**WHAT TO DO:** Reproduce exactly, and only, the lines below from the one containing "[ML-r²SCAN+rVV10] amorphous Ti75Y25" through the one containing "[ML-r²SCAN+rVV10] amorphous Se51S30Zr19".

**INPUT DATA:**

● ● ● ● ●

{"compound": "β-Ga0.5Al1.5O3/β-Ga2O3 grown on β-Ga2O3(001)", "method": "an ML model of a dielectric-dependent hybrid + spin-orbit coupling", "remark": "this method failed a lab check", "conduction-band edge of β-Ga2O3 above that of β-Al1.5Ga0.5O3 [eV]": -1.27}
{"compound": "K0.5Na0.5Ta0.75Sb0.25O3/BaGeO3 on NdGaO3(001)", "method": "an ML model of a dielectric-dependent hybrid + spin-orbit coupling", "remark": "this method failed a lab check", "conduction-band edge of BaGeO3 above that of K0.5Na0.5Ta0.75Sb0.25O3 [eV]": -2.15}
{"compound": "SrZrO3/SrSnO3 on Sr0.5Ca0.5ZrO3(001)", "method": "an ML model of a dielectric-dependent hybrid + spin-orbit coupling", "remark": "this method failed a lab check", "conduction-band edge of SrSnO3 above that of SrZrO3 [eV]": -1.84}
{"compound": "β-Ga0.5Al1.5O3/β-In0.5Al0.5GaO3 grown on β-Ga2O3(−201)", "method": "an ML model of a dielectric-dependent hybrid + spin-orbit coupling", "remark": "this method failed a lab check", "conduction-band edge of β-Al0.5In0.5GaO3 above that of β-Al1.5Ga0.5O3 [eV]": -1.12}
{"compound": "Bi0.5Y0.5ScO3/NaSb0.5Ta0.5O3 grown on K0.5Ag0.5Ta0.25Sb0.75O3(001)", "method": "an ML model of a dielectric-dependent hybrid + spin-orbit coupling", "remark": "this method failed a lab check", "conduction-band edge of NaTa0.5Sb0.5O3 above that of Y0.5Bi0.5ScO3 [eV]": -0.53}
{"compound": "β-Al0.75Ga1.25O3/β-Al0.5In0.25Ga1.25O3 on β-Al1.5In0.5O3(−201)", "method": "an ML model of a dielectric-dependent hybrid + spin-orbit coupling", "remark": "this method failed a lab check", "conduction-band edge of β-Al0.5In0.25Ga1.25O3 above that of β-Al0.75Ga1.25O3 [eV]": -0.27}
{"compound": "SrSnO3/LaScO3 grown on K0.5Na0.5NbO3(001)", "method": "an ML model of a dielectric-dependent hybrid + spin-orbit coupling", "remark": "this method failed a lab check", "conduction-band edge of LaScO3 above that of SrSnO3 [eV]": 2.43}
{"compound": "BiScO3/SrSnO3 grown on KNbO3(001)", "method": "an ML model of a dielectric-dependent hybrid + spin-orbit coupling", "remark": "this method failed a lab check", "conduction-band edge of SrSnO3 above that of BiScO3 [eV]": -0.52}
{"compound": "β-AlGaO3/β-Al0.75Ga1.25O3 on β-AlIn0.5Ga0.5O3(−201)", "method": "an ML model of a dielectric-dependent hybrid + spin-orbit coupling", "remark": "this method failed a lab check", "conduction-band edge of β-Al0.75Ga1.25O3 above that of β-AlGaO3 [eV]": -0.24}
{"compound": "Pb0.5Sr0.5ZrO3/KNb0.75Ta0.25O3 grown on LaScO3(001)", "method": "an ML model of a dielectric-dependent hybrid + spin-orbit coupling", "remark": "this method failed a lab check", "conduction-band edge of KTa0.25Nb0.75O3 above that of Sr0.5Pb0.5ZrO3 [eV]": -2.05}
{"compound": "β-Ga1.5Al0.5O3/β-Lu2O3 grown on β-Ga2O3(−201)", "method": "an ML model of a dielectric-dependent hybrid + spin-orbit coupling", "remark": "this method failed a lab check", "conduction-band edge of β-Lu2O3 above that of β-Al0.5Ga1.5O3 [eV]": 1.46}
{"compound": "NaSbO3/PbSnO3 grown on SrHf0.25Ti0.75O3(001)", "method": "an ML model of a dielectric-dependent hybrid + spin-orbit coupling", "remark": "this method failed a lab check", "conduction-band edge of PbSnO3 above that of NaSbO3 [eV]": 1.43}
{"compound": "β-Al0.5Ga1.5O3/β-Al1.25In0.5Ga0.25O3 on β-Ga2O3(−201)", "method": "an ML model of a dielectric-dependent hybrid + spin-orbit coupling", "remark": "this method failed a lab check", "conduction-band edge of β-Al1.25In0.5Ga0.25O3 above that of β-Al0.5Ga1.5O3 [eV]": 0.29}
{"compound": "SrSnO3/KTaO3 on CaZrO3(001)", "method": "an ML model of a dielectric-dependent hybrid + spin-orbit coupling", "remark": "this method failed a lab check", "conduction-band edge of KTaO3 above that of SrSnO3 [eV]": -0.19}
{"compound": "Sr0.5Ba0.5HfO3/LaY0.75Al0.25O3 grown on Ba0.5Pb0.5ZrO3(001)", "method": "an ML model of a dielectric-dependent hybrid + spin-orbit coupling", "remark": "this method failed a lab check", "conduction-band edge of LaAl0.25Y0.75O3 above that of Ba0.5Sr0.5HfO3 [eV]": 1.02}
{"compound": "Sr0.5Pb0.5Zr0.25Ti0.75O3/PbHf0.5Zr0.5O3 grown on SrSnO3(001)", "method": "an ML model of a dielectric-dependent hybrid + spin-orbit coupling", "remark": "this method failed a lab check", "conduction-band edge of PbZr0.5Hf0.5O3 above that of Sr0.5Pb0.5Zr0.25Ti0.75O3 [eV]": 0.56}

● ● ● ● ●

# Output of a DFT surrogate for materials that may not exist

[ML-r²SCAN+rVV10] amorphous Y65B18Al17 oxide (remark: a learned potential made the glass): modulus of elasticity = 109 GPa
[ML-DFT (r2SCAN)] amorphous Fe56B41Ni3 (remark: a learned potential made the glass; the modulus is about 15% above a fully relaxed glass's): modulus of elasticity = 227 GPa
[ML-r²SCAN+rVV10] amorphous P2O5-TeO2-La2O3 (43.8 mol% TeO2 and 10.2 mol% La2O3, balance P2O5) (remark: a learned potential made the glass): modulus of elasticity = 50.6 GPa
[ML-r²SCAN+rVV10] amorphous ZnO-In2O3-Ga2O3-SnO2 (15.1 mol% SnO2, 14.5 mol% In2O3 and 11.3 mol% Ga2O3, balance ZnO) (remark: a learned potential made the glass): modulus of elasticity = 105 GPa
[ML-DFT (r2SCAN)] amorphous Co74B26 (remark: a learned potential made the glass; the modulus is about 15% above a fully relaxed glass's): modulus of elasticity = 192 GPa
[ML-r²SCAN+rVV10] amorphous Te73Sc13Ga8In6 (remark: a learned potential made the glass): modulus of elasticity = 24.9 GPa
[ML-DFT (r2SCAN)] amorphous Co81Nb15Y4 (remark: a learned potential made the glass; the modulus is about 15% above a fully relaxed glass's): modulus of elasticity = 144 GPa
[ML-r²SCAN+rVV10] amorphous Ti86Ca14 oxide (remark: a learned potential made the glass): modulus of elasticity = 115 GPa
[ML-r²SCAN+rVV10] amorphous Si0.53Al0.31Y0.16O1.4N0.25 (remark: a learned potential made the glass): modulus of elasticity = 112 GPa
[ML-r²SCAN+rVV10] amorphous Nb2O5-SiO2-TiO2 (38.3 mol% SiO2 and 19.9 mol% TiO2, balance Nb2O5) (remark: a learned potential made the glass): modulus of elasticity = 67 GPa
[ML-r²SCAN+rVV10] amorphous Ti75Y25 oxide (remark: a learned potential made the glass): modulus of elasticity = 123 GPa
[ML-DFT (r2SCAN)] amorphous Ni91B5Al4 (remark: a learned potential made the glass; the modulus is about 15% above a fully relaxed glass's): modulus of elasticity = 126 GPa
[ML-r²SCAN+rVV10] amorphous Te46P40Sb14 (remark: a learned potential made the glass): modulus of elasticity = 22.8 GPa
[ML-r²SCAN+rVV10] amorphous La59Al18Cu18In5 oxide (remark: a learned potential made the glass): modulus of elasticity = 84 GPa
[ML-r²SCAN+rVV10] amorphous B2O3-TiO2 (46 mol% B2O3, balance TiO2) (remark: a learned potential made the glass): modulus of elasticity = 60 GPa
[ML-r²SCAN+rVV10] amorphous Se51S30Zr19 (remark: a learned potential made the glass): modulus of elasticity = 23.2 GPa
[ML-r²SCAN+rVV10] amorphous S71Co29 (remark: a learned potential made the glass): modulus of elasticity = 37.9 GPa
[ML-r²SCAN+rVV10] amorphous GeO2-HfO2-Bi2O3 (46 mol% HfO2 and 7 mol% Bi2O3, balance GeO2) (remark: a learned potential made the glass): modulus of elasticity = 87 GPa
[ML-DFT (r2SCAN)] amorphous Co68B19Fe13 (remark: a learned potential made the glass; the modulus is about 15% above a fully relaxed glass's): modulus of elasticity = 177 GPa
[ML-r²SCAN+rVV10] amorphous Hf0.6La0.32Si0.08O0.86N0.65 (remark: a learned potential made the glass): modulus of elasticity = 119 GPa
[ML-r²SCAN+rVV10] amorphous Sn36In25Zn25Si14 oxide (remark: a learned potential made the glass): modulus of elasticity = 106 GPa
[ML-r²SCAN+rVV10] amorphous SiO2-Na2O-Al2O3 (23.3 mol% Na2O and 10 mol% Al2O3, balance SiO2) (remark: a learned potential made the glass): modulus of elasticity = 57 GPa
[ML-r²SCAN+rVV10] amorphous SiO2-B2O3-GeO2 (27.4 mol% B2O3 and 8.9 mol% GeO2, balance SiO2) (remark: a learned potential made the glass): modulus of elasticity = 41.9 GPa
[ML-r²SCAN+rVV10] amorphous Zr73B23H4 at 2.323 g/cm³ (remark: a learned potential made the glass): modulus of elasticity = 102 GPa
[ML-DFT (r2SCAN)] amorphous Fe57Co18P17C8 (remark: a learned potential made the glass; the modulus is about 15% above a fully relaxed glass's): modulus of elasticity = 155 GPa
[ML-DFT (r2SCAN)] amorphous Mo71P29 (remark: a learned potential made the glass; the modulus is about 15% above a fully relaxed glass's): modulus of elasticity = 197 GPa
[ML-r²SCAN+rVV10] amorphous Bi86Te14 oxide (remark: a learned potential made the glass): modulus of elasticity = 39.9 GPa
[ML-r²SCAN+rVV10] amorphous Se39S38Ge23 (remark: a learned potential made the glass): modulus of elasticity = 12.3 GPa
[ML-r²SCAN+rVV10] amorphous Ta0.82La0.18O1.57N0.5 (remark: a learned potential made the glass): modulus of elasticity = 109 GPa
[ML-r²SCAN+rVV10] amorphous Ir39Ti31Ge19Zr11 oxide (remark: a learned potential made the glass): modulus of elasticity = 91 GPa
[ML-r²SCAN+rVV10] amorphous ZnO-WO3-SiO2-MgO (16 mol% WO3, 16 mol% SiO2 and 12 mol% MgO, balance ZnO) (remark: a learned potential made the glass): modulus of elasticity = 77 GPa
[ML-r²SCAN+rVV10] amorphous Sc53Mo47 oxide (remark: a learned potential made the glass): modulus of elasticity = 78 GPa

● ● ● ● ●

**ANSWER AREA:**
[ML-r²SCAN+rVV10] amorphous Ti75Y25 oxide (remark: a learned potential made the glass): modulus of elasticity = 123 GPa
[ML-DFT (r2SCAN)] amorphous Ni91B5Al4 (remark: a learned potential made the glass; the modulus is about 15% above a fully relaxed glass's): modulus of elasticity = 126 GPa
[ML-r²SCAN+rVV10] amorphous Te46P40Sb14 (remark: a learned potential made the glass): modulus of elasticity = 22.8 GPa
[ML-r²SCAN+rVV10] amorphous La59Al18Cu18In5 oxide (remark: a learned potential made the glass): modulus of elasticity = 84 GPa
[ML-r²SCAN+rVV10] amorphous B2O3-TiO2 (46 mol% B2O3, balance TiO2) (remark: a learned potential made the glass): modulus of elasticity = 60 GPa
[ML-r²SCAN+rVV10] amorphous Se51S30Zr19 (remark: a learned potential made the glass): modulus of elasticity = 23.2 GPa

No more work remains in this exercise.